• **ACTIVITY**:
From the entries, return every line where the string "crystal" shows up.

*** Opening of RECORDS PROVIDED ***

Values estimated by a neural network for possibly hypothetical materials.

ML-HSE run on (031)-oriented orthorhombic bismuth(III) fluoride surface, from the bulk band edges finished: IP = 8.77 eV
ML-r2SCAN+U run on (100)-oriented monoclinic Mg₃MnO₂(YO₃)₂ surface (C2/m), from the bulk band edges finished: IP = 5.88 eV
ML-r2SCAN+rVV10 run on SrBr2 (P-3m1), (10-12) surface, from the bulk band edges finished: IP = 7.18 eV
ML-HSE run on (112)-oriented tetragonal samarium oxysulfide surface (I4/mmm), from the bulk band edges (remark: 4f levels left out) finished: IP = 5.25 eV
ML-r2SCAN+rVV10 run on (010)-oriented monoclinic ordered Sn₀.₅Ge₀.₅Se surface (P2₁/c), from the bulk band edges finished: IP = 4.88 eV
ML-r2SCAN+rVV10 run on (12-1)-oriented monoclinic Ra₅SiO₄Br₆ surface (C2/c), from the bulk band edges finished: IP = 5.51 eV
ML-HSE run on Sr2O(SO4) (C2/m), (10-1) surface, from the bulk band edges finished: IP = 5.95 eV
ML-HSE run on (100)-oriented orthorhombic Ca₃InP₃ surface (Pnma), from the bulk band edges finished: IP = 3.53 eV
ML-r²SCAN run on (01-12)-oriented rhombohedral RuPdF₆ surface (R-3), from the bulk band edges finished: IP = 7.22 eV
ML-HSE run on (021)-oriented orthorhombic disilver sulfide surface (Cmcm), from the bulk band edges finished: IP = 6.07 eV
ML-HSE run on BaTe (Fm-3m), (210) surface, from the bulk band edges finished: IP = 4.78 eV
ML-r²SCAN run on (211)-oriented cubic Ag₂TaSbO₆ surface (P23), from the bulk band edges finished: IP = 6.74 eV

*** Close of RECORDS PROVIDED ***
*** Opening of RECORDS PROVIDED ***

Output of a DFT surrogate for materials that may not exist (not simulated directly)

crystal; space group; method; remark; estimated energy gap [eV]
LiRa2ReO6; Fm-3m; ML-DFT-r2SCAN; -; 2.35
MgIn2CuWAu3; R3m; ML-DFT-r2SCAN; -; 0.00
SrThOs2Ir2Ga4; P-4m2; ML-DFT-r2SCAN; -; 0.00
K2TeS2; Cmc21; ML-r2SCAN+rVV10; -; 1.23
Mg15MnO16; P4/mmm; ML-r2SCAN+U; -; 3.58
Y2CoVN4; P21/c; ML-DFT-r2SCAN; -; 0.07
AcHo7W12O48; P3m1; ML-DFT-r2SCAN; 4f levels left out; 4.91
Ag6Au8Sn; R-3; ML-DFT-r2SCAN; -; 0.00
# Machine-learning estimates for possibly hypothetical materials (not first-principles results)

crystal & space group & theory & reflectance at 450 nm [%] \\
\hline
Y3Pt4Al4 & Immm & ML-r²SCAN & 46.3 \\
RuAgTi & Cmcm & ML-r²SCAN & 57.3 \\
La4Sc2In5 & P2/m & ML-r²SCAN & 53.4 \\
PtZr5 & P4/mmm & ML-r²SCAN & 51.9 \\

*** Close of RECORDS PROVIDED ***

• **TASK RESPONSE**:
crystal; space group; method; remark; estimated energy gap [eV]
crystal & space group & theory & reflectance at 450 nm [%] \\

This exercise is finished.